Below is a listing; reproduce each line of it exactly.

** Data extract follows **

Calculated properties

HSE06 predicts that fergusonite LuNbO4 (C2/c) has a minimum atomic pair distance r_min of 1.842 Å.

vdW-DF predicts that the (112̄0) CaScCu₂Ga₂ surface (P3̄m1) (6.4 Å film) has a workfunction of 3.59 eV.

LDA predicts that the (101̄0) ZrRh₃Ge₂ surface (P6₃/mmc) (7.3 Å film) has a workfunction of 4.95 eV.

r²SCAN gives the (010) surface of PbHfO3 (P21/m) (8.6 Å film) an ionisation energy of 5.45 eV.

HSE12s predicts that the (0001) Mg₆Ir₂Ag surface (P3̄m1) (8.5 Å film) has a workfunction of 3.24 eV.

LDA predicts that a sheet of YHSe₂ (P2₁/m) (1 layer) has a calculated minimum direct band gap of 2.066 eV.

MVS gives the (110) surface of CaMgLa2 (P4/mmm) (11.3 Å film) a density of states N(E) averaged over approximately EF ± 0.2 eV of 0.905 states/eV per atom.

evGW0@r2SCAN gives SrLa₂RuO₆ (R3̄) a calculated gap between the highest occupied and lowest unoccupied levels of 1.606 eV.

HSE06 gives Lu₆Al₂N (Fm3̄m) a mean atomic volume of 22.8 Å^3/atom.

OFR2 predicts that Sc₂NbB₆ (P6/mmm) has a density of states N(E) averaged over approximately EF ± 0.4 eV of 0.179 states/eV per atom.

WC predicts that the (100) Pd₂AuAg₂In₂ surface (C2/m) (9.1 Å film) has a density of states N(E) averaged over approximately EF ± 0.2 eV of 0.408 states/eV per atom.

PET-OMat-S (machine-learned potential) gives Ta₃B₂ (P4/mbm) a ΔEf of -0.67 eV atom⁻¹.

r²SCAN gives the (10-11) surface of Li2NbF6 (P-31m) (12.5 Å film) a workfunction of 3.94 eV.

r²SCAN predicts that Si at the In position (Si_In) in ordered In₀.₅Al₁.₅NP (Pm) (1 in 4) has a calculated widest gap in the density of states around EF of 0.703 eV and a calculated gap between the highest occupied and lowest unoccupied levels of 0.000 eV.

PBEsol gives Zr₂BTe (P6₃/mmc) a mean atomic volume of 18.7 Å^3/atom.

PBEsol gives Bi at the W position (Bi_W) in tetragonal WO₃ (P4/ncc) (1 in 8) a substitutional energy of 7.88 eV.

PBEsol predicts that the (110) Hf₅Zn₃ surface (P4/mmm) (11.3 Å film) has a calculated bandgap energy of 0.00 eV.

r²SCAN predicts that a (001) film of Sc₂Ti₂CBi₂ (about 15 Å thick (on the ordered crystal's own axes)) has a density of states N(E) averaged over approximately EF ± 0.2 eV of 0.663 states/eV per atom.

PBEsol gives Ir at the Ru position (Ir_Ru) in RuTlF₆ (R3̄) (1 in 4) (remark: doubtful) a total spin magnetic moment of the cell of 7 μ_B and a largest atomic spin magnetic moment of 1.712 μ_B.

PBEsol+SOC gives CuAgB₂F₁₀ (P4) a density of states N(E) averaged over approximately EF ± 0.4 eV of 0.330 states/eV per atom, a largest atomic spin magnetic moment of 0.706 μ_B and a maximum absolute site-resolved orbital moment m_orb of 0.104 μ_B.

HSE06 gives the (110) Bi₂Ge₂O₇ surface (C2/m) (17.0 Å film) an ionisation energy of 6.95 eV.

PET-OMat-S (machine-learned potential) gives ordered Ta₀.₅Nb₁.₅C (Pmc2₁) a bulk modulus of 233 GPa.

DD-RSH-CAM gives Te at the Mg position (Te_Mg) (site 2 of 2) in Mg₃V₂O₈ (Cmce) (1 in 6) a total spin magnetic moment of the cell of 2 μ_B and a largest atomic spin magnetic moment of 0.983 μ_B.

PBEsol predicts that the (100) Au₂Cu₂Sn surface (P4/mbm) (3.5 Å film) (remark: doubtful) has a density of states N(E) averaged over approximately EF ± 0.2 eV of 0.371 states/eV per atom.

HSE06 gives Pt substituting for Rh in Rh2PdSb (I4/mmm) (1 in 16) a density of states N(E) averaged over approximately EF ± 0.4 eV of 0.596 states/eV per atom.

LDA predicts that a (001) film of IrGeSe (about 14 Å thick (on the ordered crystal's own axes), with S for the outermost Se) has a calculated bandgap energy of 0.00 eV.

r²SCAN predicts that a neutral Ru-on-Na antisite defect (Ru_Na) in NaSr₂RuO₆ (P2₁/c) (40-atom cell) has a total spin magnetic moment of the cell of 11 μ_B and a largest atomic spin magnetic moment of 1.684 μ_B.

PBEsol gives the (010) MnRh₃Pt surface (P2₁/m) (7.6 Å film) (remark: not the ground state) a density of states N(E) averaged over approximately EF ± 0.2 eV of 1.414 states/eV per atom, a spin polarisation in the vicinity of the Fermi level of 15.14 % and a largest atomic spin magnetic moment of 3.816 μ_B.

HSE12s gives the (010) CaZnAs surface (C2/m) (6.3 Å film) a calculated minimum direct band gap of 0.847 eV.

r2SCAN+D3(BJ)-ATM predicts that a neutral In-on-Pd antisite defect (In_Pd) (site 3 of 5) in ZrPd₁₄In (P4/mmm) (32-atom cell) has a density of states N(E) averaged over approximately EF ± 0.4 eV of 0.834 states/eV per atom.

HSE06 predicts that Pb at the Tl position (Pb_Tl) in HCuTlSeO₅ (P2₁/m) (1 in 4) (remark: not the ground state; doubtful) has a calculated widest gap in the density of states around EF of 2.231 eV.

HSE12s gives Ga at the Zn position (Ga_Zn) (site 2 of 3) in ordered SrZn₂In₀.₅Al₁.₅ (C222) (1 in 12) a density of states N(E) averaged over approximately EF ± 0.4 eV of 0.316 states/eV per atom.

** End of Data extract **

**Expected answer:**
Calculated properties

HSE06 predicts that fergusonite LuNbO4 (C2/c) has a minimum atomic pair distance r_min of 1.842 Å.

vdW-DF predicts that the (112̄0) CaScCu₂Ga₂ surface (P3̄m1) (6.4 Å film) has a workfunction of 3.59 eV.

LDA predicts that the (101̄0) ZrRh₃Ge₂ surface (P6₃/mmc) (7.3 Å film) has a workfunction of 4.95 eV.

r²SCAN gives the (010) surface of PbHfO3 (P21/m) (8.6 Å film) an ionisation energy of 5.45 eV.

HSE12s predicts that the (0001) Mg₆Ir₂Ag surface (P3̄m1) (8.5 Å film) has a workfunction of 3.24 eV.

LDA predicts that a sheet of YHSe₂ (P2₁/m) (1 layer) has a calculated minimum direct band gap of 2.066 eV.

MVS gives the (110) surface of CaMgLa2 (P4/mmm) (11.3 Å film) a density of states N(E) averaged over approximately EF ± 0.2 eV of 0.905 states/eV per atom.

evGW0@r2SCAN gives SrLa₂RuO₆ (R3̄) a calculated gap between the highest occupied and lowest unoccupied levels of 1.606 eV.

HSE06 gives Lu₆Al₂N (Fm3̄m) a mean atomic volume of 22.8 Å^3/atom.

OFR2 predicts that Sc₂NbB₆ (P6/mmm) has a density of states N(E) averaged over approximately EF ± 0.4 eV of 0.179 states/eV per atom.

WC predicts that the (100) Pd₂AuAg₂In₂ surface (C2/m) (9.1 Å film) has a density of states N(E) averaged over approximately EF ± 0.2 eV of 0.408 states/eV per atom.

PET-OMat-S (machine-learned potential) gives Ta₃B₂ (P4/mbm) a ΔEf of -0.67 eV atom⁻¹.

r²SCAN gives the (10-11) surface of Li2NbF6 (P-31m) (12.5 Å film) a workfunction of 3.94 eV.

r²SCAN predicts that Si at the In position (Si_In) in ordered In₀.₅Al₁.₅NP (Pm) (1 in 4) has a calculated widest gap in the density of states around EF of 0.703 eV and a calculated gap between the highest occupied and lowest unoccupied levels of 0.000 eV.

PBEsol gives Zr₂BTe (P6₃/mmc) a mean atomic volume of 18.7 Å^3/atom.

PBEsol gives Bi at the W position (Bi_W) in tetragonal WO₃ (P4/ncc) (1 in 8) a substitutional energy of 7.88 eV.

PBEsol predicts that the (110) Hf₅Zn₃ surface (P4/mmm) (11.3 Å film) has a calculated bandgap energy of 0.00 eV.

r²SCAN predicts that a (001) film of Sc₂Ti₂CBi₂ (about 15 Å thick (on the ordered crystal's own axes)) has a density of states N(E) averaged over approximately EF ± 0.2 eV of 0.663 states/eV per atom.

PBEsol gives Ir at the Ru position (Ir_Ru) in RuTlF₆ (R3̄) (1 in 4) (remark: doubtful) a total spin magnetic moment of the cell of 7 μ_B and a largest atomic spin magnetic moment of 1.712 μ_B.

PBEsol+SOC gives CuAgB₂F₁₀ (P4) a density of states N(E) averaged over approximately EF ± 0.4 eV of 0.330 states/eV per atom, a largest atomic spin magnetic moment of 0.706 μ_B and a maximum absolute site-resolved orbital moment m_orb of 0.104 μ_B.

HSE06 gives the (110) Bi₂Ge₂O₇ surface (C2/m) (17.0 Å film) an ionisation energy of 6.95 eV.

PET-OMat-S (machine-learned potential) gives ordered Ta₀.₅Nb₁.₅C (Pmc2₁) a bulk modulus of 233 GPa.

DD-RSH-CAM gives Te at the Mg position (Te_Mg) (site 2 of 2) in Mg₃V₂O₈ (Cmce) (1 in 6) a total spin magnetic moment of the cell of 2 μ_B and a largest atomic spin magnetic moment of 0.983 μ_B.

PBEsol predicts that the (100) Au₂Cu₂Sn surface (P4/mbm) (3.5 Å film) (remark: doubtful) has a density of states N(E) averaged over approximately EF ± 0.2 eV of 0.371 states/eV per atom.

HSE06 gives Pt substituting for Rh in Rh2PdSb (I4/mmm) (1 in 16) a density of states N(E) averaged over approximately EF ± 0.4 eV of 0.596 states/eV per atom.

LDA predicts that a (001) film of IrGeSe (about 14 Å thick (on the ordered crystal's own axes), with S for the outermost Se) has a calculated bandgap energy of 0.00 eV.

r²SCAN predicts that a neutral Ru-on-Na antisite defect (Ru_Na) in NaSr₂RuO₆ (P2₁/c) (40-atom cell) has a total spin magnetic moment of the cell of 11 μ_B and a largest atomic spin magnetic moment of 1.684 μ_B.

PBEsol gives the (010) MnRh₃Pt surface (P2₁/m) (7.6 Å film) (remark: not the ground state) a density of states N(E) averaged over approximately EF ± 0.2 eV of 1.414 states/eV per atom, a spin polarisation in the vicinity of the Fermi level of 15.14 % and a largest atomic spin magnetic moment of 3.816 μ_B.

HSE12s gives the (010) CaZnAs surface (C2/m) (6.3 Å film) a calculated minimum direct band gap of 0.847 eV.

r2SCAN+D3(BJ)-ATM predicts that a neutral In-on-Pd antisite defect (In_Pd) (site 3 of 5) in ZrPd₁₄In (P4/mmm) (32-atom cell) has a density of states N(E) averaged over approximately EF ± 0.4 eV of 0.834 states/eV per atom.

HSE06 predicts that Pb at the Tl position (Pb_Tl) in HCuTlSeO₅ (P2₁/m) (1 in 4) (remark: not the ground state; doubtful) has a calculated widest gap in the density of states around EF of 2.231 eV.

HSE12s gives Ga at the Zn position (Ga_Zn) (site 2 of 3) in ordered SrZn₂In₀.₅Al₁.₅ (C222) (1 in 12) a density of states N(E) averaged over approximately EF ± 0.4 eV of 0.316 states/eV per atom.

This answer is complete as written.